## What you need to do
Could you give the data below again, exactly and completely?

## Supplied data
================

Simulation summary

amorphous SiO2 surface with an OH density of 4.1 nm⁻², reaction O-H* + MoO2Cl2 → O-MoO2Cl* + HCl at a full inhibitor layer of trimethoxy(phenyl)silane (bound by SiPh(OMe)3 + H* → SiC8H11O2* + CH4O; 2.1 per nm²), less one molecule per cell,, A = 1.45 nm², P = 10 Pa; transition-state theory on optB88-vdW//r2SCAN+rVV10 (remark: not checked against measurements; one patch of a glass that a learned potential made; the reference layer relaxed to a lower form; the slab has a lower form; with estimated vibrations); log10 of the net turnover frequency in s⁻¹ at 250 °C, neglecting competing reactions 1.5; log10 of the net turnover frequency in s⁻¹ at 400 °C, neglecting competing reactions 1.0; log10 of the net turnover frequency in s⁻¹ at 550 °C, neglecting competing reactions 0.8
clean Ru(0001), reaction [C5H14NSi]* + Hf(OtBu)4 → OtBu* + [C5H14NSi]Hf(OtBu)3* (Hf(OtBu)4 = tetrakis(tert-butoxo)hafnium) at a full inhibitor layer of (dimethylamino)trimethylsilane (bound by SiMe3(NMe2) → SiC5H14N* + ½ H2; 1.9 per nm²), A = 1.57 nm², P = 10 Pa; transition-state theory on r2SCAN+rVV10 (remark: not checked against measurements; a structure isn't fully relaxed; from a constrained structure, not a true saddle; the final products' energy is unknown; with estimated vibrations); log10 of the net turnover frequency in s⁻¹ at 150 °C, neglecting competing reactions -30.8; log10 of the net turnover frequency in s⁻¹ at 250 °C, neglecting competing reactions -26.0; log10 of the net turnover frequency in s⁻¹ at 350 °C, neglecting competing reactions -22.6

================

## Result of the task
Simulation summary

amorphous SiO2 surface with an OH density of 4.1 nm⁻², reaction O-H* + MoO2Cl2 → O-MoO2Cl* + HCl at a full inhibitor layer of trimethoxy(phenyl)silane (bound by SiPh(OMe)3 + H* → SiC8H11O2* + CH4O; 2.1 per nm²), less one molecule per cell,, A = 1.45 nm², P = 10 Pa; transition-state theory on optB88-vdW//r2SCAN+rVV10 (remark: not checked against measurements; one patch of a glass that a learned potential made; the reference layer relaxed to a lower form; the slab has a lower form; with estimated vibrations); log10 of the net turnover frequency in s⁻¹ at 250 °C, neglecting competing reactions 1.5; log10 of the net turnover frequency in s⁻¹ at 400 °C, neglecting competing reactions 1.0; log10 of the net turnover frequency in s⁻¹ at 550 °C, neglecting competing reactions 0.8
clean Ru(0001), reaction [C5H14NSi]* + Hf(OtBu)4 → OtBu* + [C5H14NSi]Hf(OtBu)3* (Hf(OtBu)4 = tetrakis(tert-butoxo)hafnium) at a full inhibitor layer of (dimethylamino)trimethylsilane (bound by SiMe3(NMe2) → SiC5H14N* + ½ H2; 1.9 per nm²), A = 1.57 nm², P = 10 Pa; transition-state theory on r2SCAN+rVV10 (remark: not checked against measurements; a structure isn't fully relaxed; from a constrained structure, not a true saddle; the final products' energy is unknown; with estimated vibrations); log10 of the net turnover frequency in s⁻¹ at 150 °C, neglecting competing reactions -30.8; log10 of the net turnover frequency in s⁻¹ at 250 °C, neglecting competing reactions -26.0; log10 of the net turnover frequency in s⁻¹ at 350 °C, neglecting competing reactions -22.6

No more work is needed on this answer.